### What you have to do
Please count the lines in the material below that include "moments". Reply with the number alone.

==== Data provided

Si 6.477 -3.496 7.424
Si 6.337 0.026 7.507
Si 6.304 3.6 7.518
Si 6.337 7.172 7.502
Se -0.766 0.03 8.722
Se 6.926 -5.351 8.807
Se 6.542 -1.773 8.939
Se 6.488 1.811 8.958
Se 6.452 5.401 8.96

One interstitial Ag atom (AgPd10Se30Si10, charge -1), loosely relaxed in r2SCAN+rVV10:
51
Lattice="-2.8211 0 9.055 7.3011 -8.9466 0.2147 7.3011 8.9466 0.2147" pbc="T T T"
Se 5.331 -5.355 0.403
Se 5.332 -1.782 0.408
Se 5.414 1.769 0.397
Se 5.127 5.372 0.488
Se 12.74 0.029 0.6
Si 5.55 -7.149 1.841
Si 5.51 -3.567 1.842
Si 5.521 0.01 1.861
Si 5.453 3.539 1.887
Si 5.426 7.218 1.887
Se 7.662 -7.171 2.71
Se 7.611 -3.586 2.701
Se 7.637 0.01 2.709
Se 7.591 3.578 2.723
Se 7.565 7.157 2.735
Se 3.723 -3.575 3.277
Se 3.727 -0.042 3.283
Se 3.722 3.488 3.297
Se 10.96 -1.668 3.46
Se 11.056 1.841 3.472
Pd 0.294 0.001 4.194
Pd 7.586 -5.38 4.381
Pd 7.578 -1.793 4.378
Pd 7.602 1.788 4.404
Pd 7.643 5.364 4.414
Pd 4.268 -5.345 4.898
Pd 4.262 -1.812 4.908
Pd 4.232 1.72 4.916
Ag 4.803 5.388 4.893
Pd 11.52 0.068 5.096
Se 0.798 -1.783 5.808
Se 0.819 1.802 5.789
Se 7.988 -3.586 5.976
Se 8.108 -0.023 5.994
Se 8.111 3.567 6.025
Se 4.24 -7.124 6.587
Se 4.137 -3.582 6.611
Se 4.231 -0.044 6.613
Se 4.201 7.385 6.711
Se 4.204 3.321 6.76
Pd 2.778 5.349 7.001
Si 6.351 -7.164 7.455
Si 6.24 -3.587 7.476
Si 6.348 -0.017 7.458
Si 6.318 3.522 7.481
Si 6.304 7.194 7.474
Se -0.601 0.034 8.69
Se 6.565 -5.368 8.885
Se 6.558 -1.805 8.888
Se 6.738 1.742 8.897
Se 6.479 5.365 8.881

One interstitial Ag atom (AgPd10Se30Si10, atomic moments summing to 0.8 μB), relaxed in r2SCAN+rVV10:
51
Lattice="-2.8211 0 9.055 7.3011 -8.9466 0.2147 7.3011 8.9466 0.2147" pbc="T T T"
Se 5.255 -5.385 0.481
Se 5.314 -1.78 0.502
Se 5.252 1.823 0.48
Se 5.318 5.369 0.49
Se 12.583 0.008 0.712
Si 5.359 -3.594 1.919
Si 5.36 0.04 1.92
Si 5.643 7.164 1.89
Si 5.471 -7.146 1.954
Si 5.472 3.59 1.954
Ag 9.214 -1.77 2.162
Se 7.58 -7.188 2.812
Se 7.576 3.608 2.82
Se 7.714 7.157 2.812
Se 7.43 -3.648 2.871
Se 7.416 0.071 2.898
Se 3.596 -3.601 3.361
Se 3.602 0.014 3.366
Se 3.674 3.579 3.373
Se 10.987 1.796 3.598
Se 11.27 -1.796 3.674
Pd 0.264 -0.016 4.297
Pd 7.549 -5.434 4.518
Pd 7.555 1.866 4.537
Pd 7.574 5.382 4.516
Pd 7.474 -1.8 4.556
Pd 4.195 -5.361 4.98
Pd 4.183 -1.798 4.953
Pd 4.198 1.788 4.975
Pd 4.267 5.303 5.034
Pd 11.569 0.053 5.251
Se 0.795 -1.789 5.919
Se 0.779 1.759 5.919
Se 8.104 -3.653 6.079
Se 8.125 0.06 6.083
Se 8.084 3.622 6.151
Se 4.164 -7.105 6.702
Se 4.172 -3.571 6.66
Se 4.184 -0.014 6.653
Se 4.161 3.528 6.702
Se 4.2 7.151 6.692
Si 6.308 0.076 7.447
Si 6.295 -3.68 7.452
Si 6.292 7.146 7.55
Si 6.278 -7.166 7.55
Si 6.275 3.577 7.555
Se 6.825 -1.799 8.717
Se -0.82 -0.001 8.772
Se 6.498 -5.368 8.987
Se 6.482 1.774 8.979
Se 6.484 5.362 8.997

One interstitial Cu atom (CuPd10Se30Si10, charge +1), loosely relaxed in r2SCAN+rVV10:
51
Lattice="-2.8211 0 9.055 7.3011 -8.9466 0.2147 7.3011 8.9466 0.2147" pbc="T T T"
Se 5.291 -5.374 0.498
Se 5.337 -1.788 0.475
Se 5.281 1.8 0.503
Se 5.325 5.35 0.498
Se 12.609 0.027 0.715
Si 5.453 -3.571 1.914
Si 5.452 0.001 1.914
Si 5.553 7.165 1.891
Si 5.506 -7.14 1.965
Si 5.505 3.577 1.964
Cu 9.085 -1.792 2.19
Se 7.611 -7.164 2.845
Se 7.556 -3.601 2.848
Se 7.608 3.584 2.847
Se 7.618 7.158 2.841
Se 7.555 0.027 2.85
Se 3.695 -3.568 3.373
Se 3.695 -0.013 3.374
Se 3.693 3.555 3.37
Se 11.048 -1.794 3.554
Se 10.994 1.81 3.582
Pd 0.266 -0.004 4.305
Pd 7.583 -5.383 4.536
Pd 7.523 -1.787 4.546
Pd 7.582 1.808 4.539
Pd 7.566 5.373 4.52
Pd 4.224 -5.359 4.974
Pd 4.218 -1.789 4.983
Pd 4.225 1.777 4.978
Pd 4.186 5.353 4.964
Pd 11.483 0.011 5.176
Se 0.781 -1.788 5.906
Se 0.786 1.778 5.912
Se 8.081 -3.585 6.127
Se 8.083 0.01 6.131
Se 8.082 3.594 6.131
Se 4.164 -7.156 6.637
Se 4.165 3.575 6.641
Se 4.166 7.157 6.637
Se 4.163 -3.571 6.67
Se 4.168 -0.011 6.674
Si 6.273 -7.188 7.526
Si 6.269 -3.649 7.524
Si 6.273 0.055 7.533
Si 6.27 3.598 7.533
Si 6.272 7.152 7.522
Se -0.835 -0.013 8.759
Se 6.703 -1.796 8.899
Se 6.472 -5.401 8.979
Se 6.469 1.816 8.986
Se 6.469 5.379 8.975

One interstitial Cu atom (CuPd10Se30Si10, charge -1), loosely relaxed in r2SCAN+rVV10:
51
Lattice="-2.8211 0 9.055 7.3011 -8.9466 0.2147 7.3011 8.9466 0.2147" pbc="T T T"
Se 5.274 5.364 0.446
Se 5.255 -5.324 0.471
Se 5.237 -1.76 0.518
Se 12.7 0.051 0.577
Se 5.192 1.767 0.556
Si 5.473 -7.15 1.855
Si 5.484 -3.554 1.926
Si 5.552 3.596 1.923
Si 5.361 7.2 1.851
Si 5.402 0.01 2.002
Se 7.734 3.607 2.671
Se 7.5 7.255 2.729
Se 7.564 -7.116 2.787
Se 7.596 -3.556 2.789
Se 7.531 0.018 2.785
Se 10.752 -1.617 3.272
Se 3.702 -3.579 3.355
Se 3.606 0.01 3.407
Se 10.97 1.806 3.49
Se 3.988 3.78 3.56
Pd 0.206 0.038 4.242
Cu 5.1 6.107 4.249
Pd 7.721 5.442 4.349
Pd 7.643 1.856 4.417
Pd 7.555 -5.335 4.466
Pd 7.536 -1.756 4.471
Pd 4.192 -5.4 4.927
Pd 4.149 -1.796 4.988
Pd 11.453 -0.035 5.041
Pd 3.973 1.768 5.077
Pd 5.674 3.914 5.53
Se 0.785 -1.761 5.841
Se 0.732 1.812 5.85
Se 8.189 3.662 5.989
Se 8.088 -3.548 6.07
Se 7.989 0.059 6.053
Se 4.279 6.988 6.38
Se 4.16 -7.236 6.559
Se 4.196 -3.622 6.62
Se 4.044 -0.045 6.714
Se 3.734 3.375 7.035
Si 6.242 -7.181 7.477
Si 6.298 -3.587 7.485
Si 6.196 0.036 7.481
Si 6.248 7.121 7.461
Si 5.944 3.602 7.694
Se -0.799 -0.023 8.676
Se 6.459 -5.388 8.918
Se 6.463 -1.771 8.895
Se 6.596 1.784 8.939
Se 6.454 5.421 9.023

One interstitial Cu atom (CuPd10Se30Si10, atomic moments summing to 0.8 μB), loosely relaxed in r2SCAN+rVV10:
51
Lattice="-2.8211 0 9.055 7.3011 -8.9466 0.2147 7.3011 8.9466 0.2147" pbc="T T T"
Se 5.29 -5.37 0.483
Se 5.337 -1.783 0.474
Se 5.285 1.798 0.489
Se 5.318 5.354 0.488
Se 12.597 0.027 0.715
Si 5.45 -3.574 1.908
Si 5.458 0.009 1.915
Si 5.519 7.162 1.895
Si 5.484 -7.132 1.961
Si 5.488 3.579 1.953
Cu 9.073 -1.79 2.179
Se 7.554 -3.62 2.822
Se 7.588 3.595 2.834
Se 7.584 7.157 2.846
Se 7.582 -7.163 2.852
Se 7.543 0.025 2.858
Se 3.67 3.547 3.342
Se 3.686 -3.574 3.358
Se 3.7 -0.011 3.37
Se 11.02 -1.801 3.554
Se 10.98 1.836 3.573
Pd 0.239 -0.004 4.318
Pd 7.577 -5.373 4.54
Pd 7.587 1.83 4.542
Pd 7.557 5.367 4.525
Pd 7.522 -1.822 4.55
Pd 4.225 -5.345 4.975
Pd 4.245 -1.804 4.975
Pd 4.24 1.791 4.969
Pd 4.183 5.325 4.955
Pd 11.494 0.027 5.17
Se 0.781 -1.795 5.914
Se 0.789 1.783 5.92
Se 8.1 0.012 6.128
Se 8.103 -3.607 6.152
Se 8.1 3.608 6.15
Se 4.179 7.147 6.625
Se 4.179 -7.135 6.65
Se 4.19 -3.574 6.68
Se 4.199 -0.009 6.664
Se 4.181 3.57 6.655
Si 6.278 -7.177 7.536
Si 6.293 -3.661 7.538
Si 6.3 0.063 7.522
Si 6.285 3.595 7.542
Si 6.267 7.143 7.524
Se -0.837 -0.015 8.756
Se 6.707 -1.793 8.901
Se 6.485 -5.408 9.007
Se 6.477 1.814 8.995
Se 6.469 5.378 8.987

One interstitial P atom (PPd10Se30Si10, charge -3), relaxed in r2SCAN+rVV10:
51
Lattice="-2.8211 0 9.055 7.3011 -8.9466 0.2147 7.3011 8.9466 0.2147" pbc="T T T"
Se 5.328 -5.363 0.536
Se 5.344 -1.799 0.536
Se 5.325 5.368 0.48
Se 5.498 1.838 0.604
Se 12.79 -0.052 0.827
Si 5.479 -7.201 1.944
Si 5.487 0.05 1.94
Si 5.472 -3.579 1.98
Si 5.459 3.833 2.23
Si 5.455 6.921 2.231
Se 7.77 3.518 2.791
Se 7.777 7.215 2.786
Se 7.56 -7.125 2.882
Se 7.596 -3.578 2.877
Se 7.564 -0.028 2.886
Se 3.358 3.065 3.071
Se 10.634 -1.286 3.285
Se 3.674 -3.578 3.41
Se 3.692 -0.107 3.368
Se 10.983 1.895 3.587
P 5.332 5.382 3.898
Pd 10.297 -3.582 4.001
Pd 0.345 0.001 4.304
Pd 7.77 5.368 4.44
Pd 7.646 1.792 4.526
Pd 7.636 -5.353 4.568
Pd 7.642 -1.803 4.57
Pd 4.172 1.717 4.924
Pd 4.29 -5.345 5.007
Pd 4.29 -1.816 5.01
Pd 11.464 0.061 5.138
Se 0.828 -1.78 5.919
Se 0.851 1.79 5.942
Se 8.129 3.569 6.143
Se 8.186 -3.579 6.205
Se 8.145 0.001 6.16
Se 4.207 3.563 6.544
Se 4.208 7.174 6.555
Se 4.284 -7.154 6.678
Se 4.28 -3.582 6.716
Se 4.271 -0.008 6.691
Si 6.219 3.543 7.459
Si 6.225 7.18 7.461
Si 6.367 -7.165 7.575
Si 6.375 -3.584 7.596
Si 6.356 -0.009 7.575
Se -0.664 -0.014 8.748
Se 6.46 5.365 8.888
Se 6.561 -5.376 9.026
Se 6.571 -1.791 9.03
Se 6.62 1.798 8.957

One interstitial P atom (PPd10Se30Si10, charge -1), loosely relaxed in r2SCAN+rVV10:
51
Lattice="-2.8211 0 9.055 7.3011 -8.9466 0.2147 7.3011 8.9466 0.2147" pbc="T T T"
Se 5.274 -5.385 0.53
Se 5.275 -1.784 0.531
Se 5.286 1.821 0.528
Se 5.366 5.408 0.553
Se 12.659 -0.019 0.766
Si 6.047 7.174 1.892
Si 5.598 -7.162 1.966
Si 5.521 -3.583 1.956
Si 5.542 0.027 1.952
Si 5.581 3.609 1.967
Se 0.945 -1.795 2.446
Se 7.716 -7.184 2.795
Se 7.633 -3.596 2.786
Se 7.651 0.019 2.79
Se 7.696 3.6 2.808
Se 3.752 -3.609 3.399
Se 3.774 0.036 3.394
Se 3.815 3.638 3.427
Se 11.143 1.734 3.652
Se 10.3 -1.812 3.805
P 5.46 7.163 3.966
Pd 0.271 -0.068 4.215
Pd 7.554 5.427 4.443
Pd 7.554 -5.392 4.464
Pd 7.518 -1.792 4.458
Pd 7.571 1.806 4.478
Pd 4.222 -5.379 5.028
Pd 4.225 -1.787 4.988
Pd 4.22 1.811 5.017
Pd 4.251 5.401 5.09
Pd 11.564 -0.031 5.312
Se 0.687 1.757 5.849
Se 0.799 -1.792 5.887
Se 7.94 -3.585 6.087
Se 7.961 -0.008 6.091
Se 8.014 3.611 6.064
Se 4.072 -7.139 6.739
Se 4.078 -3.565 6.683
Se 4.091 -0.001 6.678
Se 4.089 3.565 6.73
Se 4.144 7.157 6.808
Si 6.213 -7.151 7.524
Si 6.188 -3.589 7.549
Si 6.2 -0.006 7.54
Si 6.23 3.555 7.51
Si 6.308 7.145 7.551
Relaxed point defects in Sr3Te2Be2O3 (R32)

Each is one defect in a periodic cell, named by the atoms that it adds and removes. Nearby atoms may have rearranged, and its site needn't be the most stable one. Unless it was free, the lattice is the bulk crystal's, which may come from another functional.

One O vacancy (Be12O17Sr18Te12, charge +2), loosely relaxed in r2SCAN:
59
Lattice="4.8547 -8.4086 0 2.4274 1.4014 11.1455 -9.7094 -8.4086 0" pbc="T T T"
Sr -2.476 -12.592 0.011
Sr -4.913 -8.417 0.018
Sr -2.49 -4.241 0.007
Sr -7.254 -12.601 0.075
Te -0.026 -11.194 1.832
Te 2.437 -7.071 1.819
Te -7.312 -6.96 1.887
Te -2.454 -7.05 1.857
Te -4.87 -11.231 1.95
Te -0.031 -2.768 2.225
Sr 2.158 -9.766 3.701
Sr -0.003 -5.881 3.709
Sr -2.435 -9.828 3.839
Sr -7.149 -9.647 3.795
Sr -4.847 -5.616 3.788
Sr -4.854 -14.071 3.862
Be 0.206 -3.172 4.881
O -0.896 -3.998 5.399
O 1.57 -2.92 5.399
O 1.546 -11.342 5.522
Be -4.823 -11.213 5.49
Be -0.003 -11.237 5.525
O -5.734 -7.174 5.533
Be -2.414 -6.999 5.549
O 1.797 -5.594 5.507
Be -2.42 -4.19 5.515
Be 2.45 -4.201 5.513
Be -2.412 -12.646 5.639
O -0.882 -12.489 5.562
O -5.744 -12.445 5.587
O -3.305 -11.397 5.598
O -5.434 -9.809 5.561
O -0.605 -9.823 5.609
Be -4.819 -8.403 5.617
O 1.541 -8.263 5.594
O -3.297 -8.248 5.606
O -0.882 -7.161 5.59
Be -7.252 -7.016 5.612
Be 2.425 -7.001 5.607
O -3.032 -5.592 5.557
O -3.068 -14.047 5.664
Be -0.003 -8.412 5.672
O 3.948 -7.188 5.735
O 1.562 0.116 5.721
Be 5.054 -8.018 6.241
Sr -4.838 -5.634 7.327
Sr -0.035 -5.515 7.292
Sr 2.55 -1.538 7.326
Sr 2.13 -9.869 7.443
Sr -2.452 -9.816 7.354
Sr 4.864 -5.322 7.448
Te 4.826 -8.449 8.901
Te -0.063 -8.35 9.235
Te -2.454 -4.204 9.247
Te -2.407 -12.594 9.295
Te -4.905 -8.451 9.28
Te 2.387 -4.164 9.322
Sr -7.246 -6.984 11.133
Sr 2.374 -7.01 11.076

One O vacancy (Be12O17Sr18Te12, charge +1, atomic moments summing to 0.4 μB), loosely relaxed in r2SCAN:
59
Lattice="4.8547 -8.4086 0 2.4274 1.4014 11.1455 -9.7094 -8.4086 0" pbc="T T T"
Sr -4.869 -8.405 0.012
Sr -2.441 -4.208 -0.001
Sr 2.424 -4.192 0.022
Te -4.855 -11.223 1.898
Te -0.018 -11.211 1.864
Te -7.296 -7.006 1.9
Te -2.422 -7.009 1.881
Te 2.409 -7.005 1.884
Te -0.032 -2.764 2.005
Sr 2.287 -9.786 3.741
Sr -4.848 -14.017 3.798
Sr -7.201 -9.781 3.781
Sr -2.435 -9.811 3.816
Sr -4.842 -5.61 3.804
Sr -0.017 -5.645 3.792
Be 0.092 -2.885 5.426
Be -4.833 -11.225 5.518
Be -0.011 -11.213 5.53
Be -7.26 -7.014 5.532
Be -2.414 -6.993 5.538
Be 2.411 -7.019 5.541
O 1.57 -2.933 5.548
O -3.062 -14.039 5.582
Be -2.417 -12.634 5.614
O -5.738 -12.471 5.57
O -0.886 -12.474 5.573
O -3.31 -11.386 5.568
O 1.531 -11.33 5.562
O -5.452 -9.818 5.571
O -0.636 -9.809 5.578
Be -4.831 -8.41 5.614
Be -0.009 -8.406 5.633
O -8.149 -8.291 5.587
O 1.53 -8.275 5.588
O -3.307 -8.242 5.584
O -5.739 -7.172 5.561
O 3.941 -7.223 5.578
O -0.882 -7.144 5.582
O -3.036 -5.583 5.568
O 1.798 -5.607 5.57
Be -2.438 -4.173 5.61
Be 2.449 -4.215 5.603
O -0.907 -3.972 5.576
Be 4.937 -8.316 5.712
Sr -2.448 -9.823 7.335
Sr -4.852 -5.623 7.333
Sr 2.291 -9.827 7.41
Sr -0.012 -5.596 7.351
Sr 4.865 -5.558 7.357
Sr 2.507 -1.427 7.356
Te 4.839 -8.442 9.141
Te -2.443 -12.622 9.264
Te -4.868 -8.411 9.275
Te -0.031 -8.399 9.253
Te -2.44 -4.205 9.251
Te 2.425 -4.194 9.258
Sr -0.023 -11.225 11.14
Sr 2.407 -7.011 11.122
Sr 7.274 -7.007 11.141

One Te vacancy (Be12O18Sr18Te11, charge +2), loosely relaxed in r2SCAN:
59
Lattice="4.8547 -8.4086 0 2.4274 1.4014 11.1455 -9.7094 -8.4086 0" pbc="T T T"
Sr -7.266 -12.612 0
Sr -2.42 -12.585 -0.001
Sr -9.486 -8.278 0.143
Sr -0.207 -8.301 0.163
Sr -2.451 -4.43 0.164
Te 0.05 -11.165 1.816
Te 2.434 -7.062 1.807
Te -0.045 -2.772 1.798
Te -4.852 -11.223 1.889
Te -7.214 -6.953 1.942
Te -2.505 -7.054 2.002
Sr -4.869 -14.031 3.792
Sr -7.285 -9.787 3.758
Sr -2.42 -9.84 3.838
Sr 2.449 -9.816 3.771
Sr -4.863 -5.571 3.838
Sr 0.021 -5.592 3.792
Be -4.846 -11.19 5.445
O -3.074 -14.019 5.545
O -5.774 -12.418 5.523
O 1.516 -11.386 5.484
Be -0.013 -11.219 5.5
O -5.466 -9.789 5.47
O 1.541 -8.257 5.524
O -0.884 -7.152 5.532
Be -2.417 -7.014 5.512
O 1.813 -5.602 5.537
Be 2.406 -4.192 5.544
O -0.902 -4.042 5.534
O 1.52 -2.94 5.5
Be -0.012 -2.793 5.544
Be -2.434 -12.622 5.609
O -0.912 -12.456 5.569
O -3.336 -11.377 5.604
O -0.609 -9.809 5.604
Be -4.832 -8.385 5.576
Be 0.007 -8.397 5.576
O -3.302 -8.269 5.585
O -5.75 -7.153 5.584
Be -7.281 -7.008 5.562
Be 2.435 -7.008 5.557
O -3.052 -5.616 5.581
Be -2.427 -4.219 5.567
Be 4.855 -8.402 5.691
O 3.968 -7.144 5.714
O -0.641 -1.392 5.71
O 1.532 0.144 5.699
Sr 2.255 -9.89 7.235
Sr 2.575 -1.497 7.222
Sr -2.414 -9.807 7.342
Sr -4.832 -5.613 7.338
Sr -0.025 -5.602 7.301
Sr 4.866 -5.417 7.253
Te -4.915 -8.414 9.249
Te -2.434 -12.666 9.257
Te 0.057 -8.373 9.255
Te 2.396 -4.21 9.26
Te -2.386 -4.148 9.261
Sr -2.443 -7.034 11.139

One Sr vacancy (Be12O18Sr17Te12, charge -2), loosely relaxed in r2SCAN:
59
Lattice="4.8547 -8.4086 0 2.4274 1.4014 11.1455 -9.7094 -8.4086 0" pbc="T T T"
Sr 4.802 -8.396 0.038
Sr -2.407 -4.159 0.025
Sr 0.028 -8.414 0.053
Te -0.013 -11.237 1.824
Te 2.394 -6.914 1.825
Te 0.046 -2.787 1.818
Te -4.83 -11.233 1.906
Te -7.303 -7.005 1.858
Te -2.432 -7.024 1.862
Sr -7.3 -9.81 3.739
Sr -4.848 -5.569 3.722
Sr -4.942 -14.105 3.82
Sr -2.306 -9.835 3.817
Sr -0.013 -5.513 3.768
O -0.947 -12.432 5.4
O -0.907 -7.196 5.426
Be -2.43 -7.034 5.386
O -3.029 -5.627 5.408
O 1.832 -5.606 5.429
O 1.548 -2.996 5.411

========

### Solution to this exercise
3